▶ **WHAT YOU WILL DO**:
Begin with the line in which "Na3BiO3 (I-43m) = 9.44, 574, 1.68, -1.5, 290" appears and end with the final line of the entries. Retype each one exactly and add nothing.
____ DATA PROVIDED
Estimates, from a fitted model

For each compound: ML-estimated lattice constant a [Angstrom]; ML-estimated maximum zone-centre phonon frequency [cm^-1]; ML-estimated room-temperature thermal conductivity [W/(m K)]; ML-estimated formation enthalpy [eV/atom]; ML-estimated Debye temperature [K]
CeAg0.39Au0.61Sb2 (#129) = 4.410, 161, 8.3, -0.78, 210
NbTeS (#194) = 3.445, 379, 6.1, -0.9, 210
Nd2Sn2S7 (#227) = 11.05, 349, 1.18, -1.4, 300
Tb2H3 (I-43d) = 6.134, 1001, 24.8, -0.70, 350
AgRhPtSe4 (Fd-3m) = 10.70, 251, 1.50, -0.36, 180
DyNb6Sn5 (#166) = 5.816, 276, 6.8, -0.36, 330
TiNi1.52AlN4 (I4/mmm) = 4.128, 802, 12.0, -0.8, 590
Ge8MnO21Si6 (#167) = 10.32, 1009, 3.62, -2.2, 410
Cs2P7 (#164) = 9.08, 594, 1.75, -0.37, 160
BaB12H12 (#159) = 9.26, 2567, 3.56, -0.33, 340
PbMnBiF (#129) = 4.192, 233, 5.2, -1.0, 140
Hf4Ta0.99Ti0.01C4.7 (#225) = 5.085, 630, 31.6, -1.0, 550
Ti0.03Zr0.97 (#229) = 3.895, 192, 16.5, -0.03, 230
Na3BiO3 (I-43m) = 9.44, 574, 1.68, -1.5, 290
Ca2AlBrO3 (#129) = 3.847, 758, 3.36, -3.2, 460
Na2RbRhF6 (#225) = 8.36, 595, 1.26, -2.6, 320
________
▶ **THE COMPLETED TASK**:
Na3BiO3 (I-43m) = 9.44, 574, 1.68, -1.5, 290
Ca2AlBrO3 (#129) = 3.847, 758, 3.36, -3.2, 460
Na2RbRhF6 (#225) = 8.36, 595, 1.26, -2.6, 320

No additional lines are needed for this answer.